§ Work instruction
Restate word for word the lines in the listing below, starting at the line containing "CBM effective mass: 0.89 m₀" and ending at the line containing "MgZn2S3 in Cmc2_1, (010)", both included; leave out the rest.

§ Task input
| formula | symmetry | system | functional | remark | result |
|---|---|---|---|---|---|
| Cd2GeSiP4 | I-4 | (110) slab, top layer P, then CdSi and, on the other side, top layer P, then CdGe | r²SCAN | - | averaged surface energy E_surf 0.76 J/m2; energy of the lowest unoccupied surface state below the CBM 0.53 eV; mean surface stress (f_xx + f_yy)/2 (tension positive) 0.8 N/m |
| TaNb2Mn3 | P4/mmm | (103) slab, top layer TaNb2Mn3, then TaNb2Mn3 | r²SCAN | - | work function φ 4.60 eV |
| Ag2MgGeS4 | I-4 | - | r²SCAN | - | V/N 22.4 Å3/atom |
| Nb5N6 | P63/mcm | dilute Co solute | r²SCAN | it replaces Nb | dissolution enthalpy under solute-saturated conditions -0.03 eV; relaxation volume ΔV_rel -2.0 Å³ per solute atom; μ_solute 1.9 Bohr magnetons |
| AgHg2AlTe4 | I-42m | H_i defect | HSE06 | further charges may be stable | charge-state transition level (-/+) referenced to the VBM 0.92 eV; charge-state transition level (-/+) under the CBM 0.05 eV |
| Sr2ZnMoO6 | I4/m | Al_Zn defect | r2SCAN with HSE06 band edges | further charges may be stable | emission FWHM at 300 K for hole capture in charge state 0 0.59 eV |
| 4H-silicon carbide | - | Ti_Si–Si_C complex | r²SCAN | - | charge-state transition level (+/3+) referenced to the VBM -0.21 eV; charge-state transition level (0/+) referenced to the VBM 0.36 eV; charge-state transition level (-/0) referenced to the VBM 2.56 eV |
| CuAuIn2S4 | Fmm2 | Vac_S defect, 8c site (0, 0.25, 0.1), most favorable growth conditions for this defect | r2SCAN with HSE06 band edges | further charges may be stable | E_f(q = +2, E_F = E_VBM) 0.41 eV; E_f(q = 0, E_F = E_VBM) 1.71 eV; E_f(q = -1, E_F = E_VBM) 3.48 eV; E_f(q = -2, E_F = E_VBM) 5.32 eV |
| Ag2S2O7 (silver pyrosulfate) | P-1 | (010) slab, top layer O, then O | r²SCAN | - | vertical relaxation of surface oxygen (negative towards the centre of the slab) -0.31 Å |
| Sn2TaNbS4 | P-6m2 | (10-11) slab, top layer half a layer of S, then S and Nb | r²SCAN | - | work function φ 4.42 eV |
| D022 titanium trialuminide | - | Ru at infinite dilution | r²SCAN | it replaces Ti | dissolution enthalpy under solute-saturated conditions 0.69 eV; relaxation volume ΔV_rel -7.1 Å³ per solute atom |
| BaGe2As2 | P42mc | Se on As's site | r2SCAN+rVV10 with HSE06 band edges | - | charge-state transition level (0/+) referenced to the VBM 0.69 eV; charge-state transition level (0/+) under the CBM 0.01 eV |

compound & case & method & remark & stable charge across the gap of amorphous InGaZn4O7 [e] \\
\hline
O vacancy near the amorphous HfO2/amorphous InGaZn4O7 interface & at a depth of 1.0 Å in amorphous HfO2 from interface 1, with 2 Hf and 1 Zn nearest neighbors & HISS & one site in one model; shallow levels aren't counted; the defect moves or rebonds away from this site; a lower structure may be missing & 2 \\
O vacancy near the amorphous Al2O3/amorphous InGaZn4O7 interface & 3.0 Å from interface 2 in a-Al2O3, coordinated by 3 Al & DFT-r2SCAN & one site in one model; shallow levels aren't counted; includes a wider rearrangement of the stack; a lower structure may be missing & 2 \\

Calculated properties

## NaCaSb (space group F4̄3m)
PBEsol+D3 results
CBM effective mass: 0.20 m₀

## cadmium metaborate (CdB₂O₄) (space group I4/m)
PBEsol results
CBM effective mass: 0.58 m₀

## PbTaNbV₂O₁₁ (space group R3m), (0001) biaxial strain, ε = +1%
PBEsol results
CBM effective mass: 0.89 m₀

## PbTi₂SnO₆ (space group Amm2), -1.5% [100] uniaxial strain, lateral dimensions fixed
HSE06 results
remark: doubtful
CBM effective mass: 1.25 m₀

Ir2Mn5PtTe2 in P4/nmm, transition: Néel
functional: PBE force theorem, Monte Carlo
Néel temperature from the magnetic force theorem: 592 K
Compound & Space group & Method & Remark & Largest site-resolved magnetic moment [μ_B] & net magnetization [T] & abs((N_↑ − N_↓)/(N_↑ + N_↓)) at E$_F$ [%] & Ferromagnetic stabilization energy relative to the lowest competing magnetic order [meV per magnetic atom] \\
\hline
Pb1 V1 W12 & I4/mmm, tetragonal & DFT (r2SCAN) & the magnetic order is undecided & 1.45 & 0.07 & 1 & 1 \\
Calculated properties

HgNiF6 in R-3, (01-12) slab, spin-unpolarized by r2SCAN+U → γ_surf 0.30 J/m²
Sc6Mg3O in R-3m, (0001) slab by r²SCAN → γ_surf 1.09 J/m²
MgZn2S3 in Cmc2_1, (010) slab by r2SCAN+rVV10 → γ_surf 0.66 J/m²
Sc5Ge2 in C2/c, (20-1) slab by r²SCAN → γ_surf 1.29 J/m²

compound  symmetry  case  method  remark  result
HIOSr  P6$_3$mc  -  PBEsol  -  average volume per atom 21.9 Å3/atom
CdHg3Te3Se  Cm  -  PET-OMat-S (machine-learned potential)  -  Voigt–Reuss–Hill shear modulus 14.09 GPa; Hill Young's modulus E$_H$ 37.39 GPa; highest Gamma-point phonon wavenumber of the calculated cell 157.2 1/cm; mixing enthalpy with respect to I-42m CdHg$_3$Se$_4$ and I-42m CdHg$_3$Te$_4$ 3.337 meV atom⁻¹; Voigt-Reuss-Hill Poisson ratio ν$_{VRH}$ 0.327; longitudinal sound velocity v$_l$ (polycrystalline) 2.809 km s⁻¹
AlV$_2$  Cmcm  at 3 GPa  HSE06  without LO-TO splitting  ω$_{max}$(Γ) 400 1/cm
Cr$_2$Ni  Fmmm  -  PBEsol  -  electronic DOS in a window of about ±0.2 eV centered on the Fermi energy 0.875 states/eV per atom; average v$_F$ 3.303 10⁵ m/s; Voigt–Reuss–Hill shear modulus 94.15 GPa; Hill Young's modulus E$_H$ 252.9 GPa; Voigt-Reuss-Hill Poisson ratio ν$_{VRH}$ 0.343; longitudinal sound velocity v$_l$ (polycrystalline) 6.892 km s⁻¹
NbSbS  Immm  -  BEEF-vdW  -  average volume per atom 20.8 Å3/atom
RuAl7  P4/mmm  -  PET-OMat-S (machine-learned potential)  without LO-TO splitting  ω$_{max}$(Γ) 350 1/cm
Ba2CrNbO6  Fm-3m  -  PBEsol  not the ground state  Voigt-Reuss-Hill Poisson ratio ν$_{VRH}$ 0.244; longitudinal sound velocity v$_l$ (polycrystalline) 6.866 km s⁻¹; S-wave velocity of the polycrystalline material 3.994 km s⁻¹; elastic-constant Debye temperature T$_D$ 564.9 K
K2LiSb  F-43m  -  PBEsol  doubtful: the cell is unstable against strain in DFT  elastic constant C$_{11}$ 30.46 GPa; elastic constant C$_{12}$ 13.28 GPa; elastic constant C$_{44}$ -5.46 GPa; Voigt–Reuss–Hill shear modulus 4.91 GPa; Hill Young's modulus E$_H$ 13.62 GPa; Voigt-Reuss-Hill Poisson ratio ν$_{VRH}$ 0.386
AlRuTaTi  Pmmm  -  PET-MAD-S 1.6 (machine-learned potential)  doubtful: it relaxed to a cell whose proportions differ from the given one's by over 8%  lowest Γ-point phonon frequency excluding acoustic modes (imaginary reported as negative) 129.9 1/cm
Br$_6$IrLiRb$_2$  P-3m1  -  r2SCAN  -  a 7.396 Å; length of lattice vector c 6.443 Å; density 4.622 g/cm^3; average distance from each atom to its closest neighbor 2.748 Å; shortest Br–neighbor distance in the first coordination shell 2.511 Å; maximum distance from Br to its first-shell neighbors 2.694 Å
BaBeO$_4$Sn  Cm  -  r2SCAN  -  average volume per atom 15.9 Å3/atom
SSe$_5$SnTi$_2$  P3m1  -  HSE06+D3(BJ)  -  average volume per atom 21.5 Å3/atom
CaMg$_5$P$_4$  P-3m1  biaxial ε$_∥$ = +2.4%, (0001) plane  LDA  -  calculated E$_g$ (direct) 1.527 eV
Al$_4$At$_4$SeTe$_3$  P1  at 2 GPa  PET-MAD-S 1.6+D3(BJ) (machine-learned potential)  without LO-TO splitting  ω$_{max}$(Γ) 392 1/cm
Pb3S2Se  I4/mmm  at 4 GPa  PBEsol  without LO-TO splitting  ω$_{max}$(Γ) 204 1/cm
Ta2Si  I4/mcm  -1.2% biaxial strain in the (110) plane  r2SCAN  -  average volume per atom 15.8 Å3/atom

Calculated properties

According to hybrid DFT (HSE06), fluorine-site nitrogen (N_F) in α-AlF3 in No. 167 (remark: this charge state isn't settled) has a nearest-neighbour distance d_NN of N (neighbour: Al), charge -2 of 1.71 angstrom and a distance of the N atom from the lattice site, charge -2 of 0.40 angstrom.
At the hybrid DFT (HSE06) level, interstitial N in α-Al2O3 in R-3c (remark: the guest may have taken a host atom's site) shows a nearest-neighbour distance d_NN of N (neighbour: Al), charge -3 of 1.84 angstrom.
At the DFT (r2SCAN) level, oxygen-site nitrogen (N_O) in YAG (Y3Al5O12) shows a nearest-neighbour distance d_NN of N (neighbour: Al), charge 0 of 1.84 angstrom and a distance of the N atom from the lattice site, charge 0 of 0.08 angstrom.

When trigonal HfSSe (#164) (at 2 gigapascals) is calculated with rev-vdW-DF2, the lowest optical phonon frequency at Γ (imaginary shown as negative) is 22.46 cm^-1.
Simulation summary

Crystal & Symmetry & System & Method & Share of the lattice thermal conductivity that is tunnelling between modes at 300 K by the Boltzmann equation in r2SCAN, with one element's mass changed [%] & Share of the heat-carrying phonons' scattering that is by four-phonon collisions at 300 K by the Boltzmann equation in r2SCAN, with one element's mass changed [%] & Free path beyond which half of the heat is carried at 300 K by the Boltzmann equation in r2SCAN, with one element's mass changed [nm] & Lattice thermal conductivity along a at 300 K by the Boltzmann equation in r2SCAN, with one element's mass changed [W/(m K)] & Lattice thermal conductivity along b at 300 K by the Boltzmann equation in r2SCAN, with one element's mass changed [W/(m K)] & Lattice thermal conductivity along c at 300 K by the Boltzmann equation in r2SCAN, with one element's mass changed [W/(m K)] \\
\hline
delafossite CuAlO2 & R-3m & temperature: 300, mass of: Cu, mass: 27.0 & Boltzmann equation in r²SCAN, with Cu's mass set to 27 & 0.31 & 8.5 & 59.3 & 58.96 & 58.96 & 81.81 \\
MoB3As5 & P3m1, No. 156 & temperature: 300, mass of: Mo, mass: 184.0 & Boltzmann equation in r²SCAN, with Mo's mass set to 184 & 0.00 & 7.0 & 202.2 & 104.58 & 104.58 & 26.75 \\
SrRbAsO3 & P2_13, No. 198 & temperature: 300, mass of: Rb, mass: 132.9 & Boltzmann equation in r²SCAN, with Rb's mass set to 132.9 & 28.61 & 17.0 & 20.5 & 0.69 & 0.69 & 0.69 \\
pyrochlore Y2Ge2O7 & Fd-3m & temperature: 300, mass of: Y, mass: 22.0 & Boltzmann equation in r²SCAN, with Y's mass set to 22 & 8.10 & 3.3 & 38.2 & 8.50 & 8.50 & 8.50 \\
Sc3YO6 & Ia-3, No. 206 & temperature: 300, mass of: Y, mass: 45.0 & Boltzmann equation in r²SCAN, with Y's mass set to 45 & 12.00 & 3.0 & 56.7 & 9.80 & 9.80 & 9.80 \\
zinc-blende magnesium monosulfide & - & temperature: 300, mass of: S, mass: 79.0 & Boltzmann equation in r²SCAN+rVV10, with S's mass set to 79 & 0.38 & 14.8 & 89.3 & 36.17 & 36.17 & 36.17 \\
CdGa4P4S & R3m & temperature: 300, mass of: Cd, mass: 69.7 & Boltzmann equation in r²SCAN, with Cd's mass set to 69.7 & 0.61 & 13.0 & 199.1 & 30.71 & 30.71 & 17.16 \\
Bi3LuSr3 & P2_13, No. 198 & temperature: 300, mass of: Lu, mass: 138.9 & Boltzmann equation in r²SCAN+rVV10, with Lu's mass set to 138.9 & 26.28 & 11.9 & 8.4 & 0.65 & 0.65 & 0.65 \\
PtSnS4 & P-3m1 & temperature: 300, mass of: Pt, mass: 118.7 & Boltzmann equation in r²SCAN+rVV10, with Pt's mass set to 118.7 & 0.00 & 4.0 & 112.8 & 54.29 & 54.29 & 1.49 \\
ordered Ge0.75Si0.25O2 & Cmmm, No. 65 & temperature: 300, mass of: Si, mass: 47.9 & Boltzmann equation in r²SCAN, with Si's mass set to 47.9 & 1.23 & 2.3 & 63.1 & 38.63 & 34.60 & 52.22 \\
chalcopyrite ZnGeP2 & I-42d & temperature: 300, mass of: Zn, mass: 9.0 & Boltzmann equation in r²SCAN, with Zn's mass set to 9 & 0.33 & 5.9 & 463.7 & 50.53 & 50.53 & 50.92 \\
AlZnAsSe & R3m, No. 160 & temperature: 300, grain: 20, mass of: Zn, mass: 9.0 & Boltzmann equation in r²SCAN+rVV10, with Zn's mass set to 9 & 0.25 & 12.2 & 165.0 & 45.54 & 45.54 & 44.32 \\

§ Your response
CBM effective mass: 0.89 m₀

## PbTi₂SnO₆ (space group Amm2), -1.5% [100] uniaxial strain, lateral dimensions fixed
HSE06 results
remark: doubtful
CBM effective mass: 1.25 m₀

Ir2Mn5PtTe2 in P4/nmm, transition: Néel
functional: PBE force theorem, Monte Carlo
Néel temperature from the magnetic force theorem: 592 K
Compound & Space group & Method & Remark & Largest site-resolved magnetic moment [μ_B] & net magnetization [T] & abs((N_↑ − N_↓)/(N_↑ + N_↓)) at E$_F$ [%] & Ferromagnetic stabilization energy relative to the lowest competing magnetic order [meV per magnetic atom] \\
\hline
Pb1 V1 W12 & I4/mmm, tetragonal & DFT (r2SCAN) & the magnetic order is undecided & 1.45 & 0.07 & 1 & 1 \\
Calculated properties

HgNiF6 in R-3, (01-12) slab, spin-unpolarized by r2SCAN+U → γ_surf 0.30 J/m²
Sc6Mg3O in R-3m, (0001) slab by r²SCAN → γ_surf 1.09 J/m²
MgZn2S3 in Cmc2_1, (010) slab by r2SCAN+rVV10 → γ_surf 0.66 J/m²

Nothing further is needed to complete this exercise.